» TO DO:
Go through the data from its first line and retype each line, stopping once the line containing "imaginary) 116.5 cm⁻¹" has been retyped.

[Opening TASK MATERIAL section]

DFT results

* lithium gallium telluride (LiGaTe2) (I4/mcm): DFT-PBEsol D(E) averaged from about 0.2 eV below to about 0.2 eV above E_F 0.086 states/eV per atom
* L10 CuAu (P4/mmm), uniaxially strained by -2% along [100]: PET-OMAD-S (machine-learned potential) energy relative to the unstrained structure 1.660 meV per atom, axial stress under uniaxial loading (tensile positive) -1.933 GPa
* zinc silicon nitride (ZnSiN2) (R3m): DFT (LDA) heat of formation -0.82 eV atom⁻¹
* Sr4BaN2S2 (C2/m): DFT (r2SCAN) m_e* 0.34 m0
* Zn2SSe (P3m1), under 4 GPa pressure: DD-r²SCANH calculated lowest direct bandgap 3.263 eV
* Re5Ga (Cmmm), -3% biaxial strain in the (100) plane: LAK calculated energy gap 0.00 eV
* NiLa2Te (R-3m), at the lattice parameters of La2PtTe: HSE03 lowest zone-center optical phonon frequency (negative if imaginary) 54.93 cm⁻¹
* SnRhIrTi (I-4m2): DFT-PBEsol (remark: doubtful: differences from other cells or methods may come from unequal k-meshes, smearings or other settings) lowest zone-center optical phonon frequency (negative if imaginary) 116.5 cm⁻¹
* Ga3AlN2P2 (Cmm2): hybrid DFT (HSE06) (remark: doubtful) hole effective mass (harmonic mean over directions) 0.358 m0
* GaHf4Si (I422): SevenNet-0 (machine-learned potential) average volume per atom 19.3 Å³ per atom
* ZnAgCu2 (P4mm): hybrid DFT (HSE06) D(E) averaged from about 0.2 eV below to about 0.2 eV above E_F 0.236 states/eV per atom, mean Fermi speed 12.87 10⁵ m/s
* Sc2PSe (P4/mmm): mBEEF D(E) averaged from about 0.2 eV below to about 0.2 eV above E_F 0.379 states/eV per atom, mean Fermi speed 6.493 10⁵ m/s
* GaYF6 (Fm-3m): HSE06+BSE binding energy E_b of the lowest-energy direct exciton 2.205 eV, spectral position of the lowest-energy bright exciton 7.417 eV, BSE refractive index at 589 nm 1.487
* TlPtHfLi (F-43m): DFT-PBEsol static dielectric constant 25.6
* Pb2SrO2Cl2 (C2/m): rVV10 (remark: doubtful) hole effective mass (harmonic mean over directions) 2.905 m0
* InNi2Mg (P63/mmc): MS-PBEl (remark: doubtful) D(E) averaged from about 0.2 eV below to about 0.2 eV above E_F 0.618 states/eV per atom
* NbScSr2O6 (C2/m), +1.2% shear deformation between [001] and [010]: DFT-PBEsol energy relative to the unstrained structure 0.199 meV per atom, σ_shear 0.419 GPa
* WTa2CN2 (Cm): DFT-PBEsol calculated energy gap 0.00 eV
* Hf2SiP3 (P-4m2): MACE-MPA-0 (machine-learned potential) heat of formation -0.87 eV atom⁻¹
* Ga2C (P63/mmc): SevenNet-0 (machine-learned potential) average volume per atom 14.2 Å³ per atom
* Zn5MgSe6 (P3m1), at the lattice parameters of MgZn5S6: optB86b-vdW calculated energy gap 1.90 eV
* Cu2EuSrAs2 (P-3m1): hybrid DFT (HSE06) magnetization M 1.17 μB/atom
* Cu3Mg2Sb (P-3m1): DFT-PBEsol heat of formation 0.00 eV atom⁻¹
* D022 titanium trialuminide: rev-vdW-DF2 average volume per atom 15.9 Å³ per atom
* MoNbSi2 (Imm2): hybrid DFT (HSE06) average volume per atom 15.7 Å³ per atom
* PbSn3Si2 (Imm2): DFT (LDA) bulk modulus K 55 GPa
* MgAuZn2 (P4/mmm): hybrid DFT (HSE06) (remark: without LO-TO splitting) highest Γ-point phonon frequency 260 cm⁻¹
* Gd4O4SeS (C2/m): mBEEF average volume per atom 17.6 Å³ per atom
* ZrKTe2 (R3m): DFT-PBEsol (remark: doubtful: it relaxed to a cell whose proportions differ from the given one's by over 8%) calculated energy gap 0.00 eV
* CdMgSe2 (P-4m2), (100) plane strained biaxially by +1.5%, remaining dimensions unchanged: hybrid DFT (HSE06) calculated lowest direct bandgap 2.224 eV
* KClF6 (R-3): DFT (r2SCAN) (remark: doubtful) m_e* 3.11 m0
* MoSnS2Te2 (C2): hybrid DFT (HSE06) calculated energy gap 1.26 eV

First-principles data

Formula  Symmetry  Theory  Mean absorption of a small sphere in water from 700 to 1350 nm [μm² per μm³]  Mean absorption of a small sphere in water from 400 to 700 nm [μm² per μm³]
MgRh<sub>6</sub>P<sub>4</sub>  P-6m2  r²SCAN  5.8  11.8
Mo4BeC2  Cmcm  r²SCAN  4.0  12.4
According to r²SCAN+rVV10, the etch step (*Si)SiI3 → *SiI + SiI2(g) (SiI2 leaving) on Si(111) surface with each topmost Si atom bonded to one H atom (1.15 nm² surface cell) has a Δμ⊥ per cell (initial surface → TS, outward positive) of -0.17 e Å, a partial atomic charge (Hirshfeld) of the reacting I in the transition structure of 0.08 e and a Δμ per cell along the outward normal (final minus initial surface, any gaseous product removed) of 0.03 e Å.

At the r²SCAN+rVV10 level, adsorbed PH3 on a hydroxylated monoclinic HfO2(-111) slab with 2.3 terminal OH, 2.3 bridging OH and 2.3 H2O per square nanometre (coverage 0.76 × 10¹⁴ cm⁻², molecular state) shows an adsorbate charge state from Bader charge analysis (net charge, electron gain negative) of 0.07 e and a vacuum level shift upon adsorption of -0.31 eV.

According to r²SCAN ΔSCF on r²SCAN+rVV10 geometries, an N atom (bonded to H, N and C) of intact adsorbed benzotriazole on Mo(110), with half a layer of O in threefold hollows (2×1) (coverage 0.89 per nm²) (remark: not checked against measurements) has a core-level N 1s binding-energy shift (relative to N bonded to H, C and N in gaseous benzotriazole, after adding the adsorbate-free surface's work function) of -1.34 eV, an initial-state part of the N 1s shift (relative to N bonded to H, C and N in gaseous benzotriazole, after adding the adsorbate-free surface's work function) of 1.63 eV and a final-state (screening) part of the N 1s shift (relative to N bonded to H, C and N in gaseous benzotriazole, after adding the adsorbate-free surface's work function) of -2.97 eV.

At the DFT (r2SCAN) level, the 12 non-hydroxyl O atoms (those within 4 Å of the defect) at interstitial H (charge +1; as a hydroxyl; nearest metals Zn at 2.2 Å, Ga at 2.3 Å, In at 2.4 Å, In at 2.6 Å and Zn at 2.7 Å) in amorphous InGaZnO4 (remark: not checked against measurements; a learned potential made the glass; without the cell's charged background, about 0.2 eV higher per unit of positive charge) shows an average initial-state O 1s core-level binding energy shift relative to the same atoms in the defect-free structure of 0.14 eV.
Simulation summary

compound; symmetry; system; theory; result; experimental value
Ga₃P₂Bi; P3m1; -; MVS; density of states within about 0.2 eV of the Fermi level 0.035 states/eV per atom; -
CuCa₂Sr; P4mm; -; PBEsol; elastic Debye temperature 214.4 K; -
Ga₂In₂Y; I4/mmm; -; HSE06; computed band gap 0.00 eV; -
Ta2C; R-3m; on the lattice of Zr2C; HSEsol; computed band gap 0.00 eV; unstrained Ta2C (hexagonal L'3 type, P63/mmc): band gap 0 eV (a metal, no gap)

[Closing TASK MATERIAL section]

» RESPONSE AREA:
DFT results

* lithium gallium telluride (LiGaTe2) (I4/mcm): DFT-PBEsol D(E) averaged from about 0.2 eV below to about 0.2 eV above E_F 0.086 states/eV per atom
* L10 CuAu (P4/mmm), uniaxially strained by -2% along [100]: PET-OMAD-S (machine-learned potential) energy relative to the unstrained structure 1.660 meV per atom, axial stress under uniaxial loading (tensile positive) -1.933 GPa
* zinc silicon nitride (ZnSiN2) (R3m): DFT (LDA) heat of formation -0.82 eV atom⁻¹
* Sr4BaN2S2 (C2/m): DFT (r2SCAN) m_e* 0.34 m0
* Zn2SSe (P3m1), under 4 GPa pressure: DD-r²SCANH calculated lowest direct bandgap 3.263 eV
* Re5Ga (Cmmm), -3% biaxial strain in the (100) plane: LAK calculated energy gap 0.00 eV
* NiLa2Te (R-3m), at the lattice parameters of La2PtTe: HSE03 lowest zone-center optical phonon frequency (negative if imaginary) 54.93 cm⁻¹
* SnRhIrTi (I-4m2): DFT-PBEsol (remark: doubtful: differences from other cells or methods may come from unequal k-meshes, smearings or other settings) lowest zone-center optical phonon frequency (negative if imaginary) 116.5 cm⁻¹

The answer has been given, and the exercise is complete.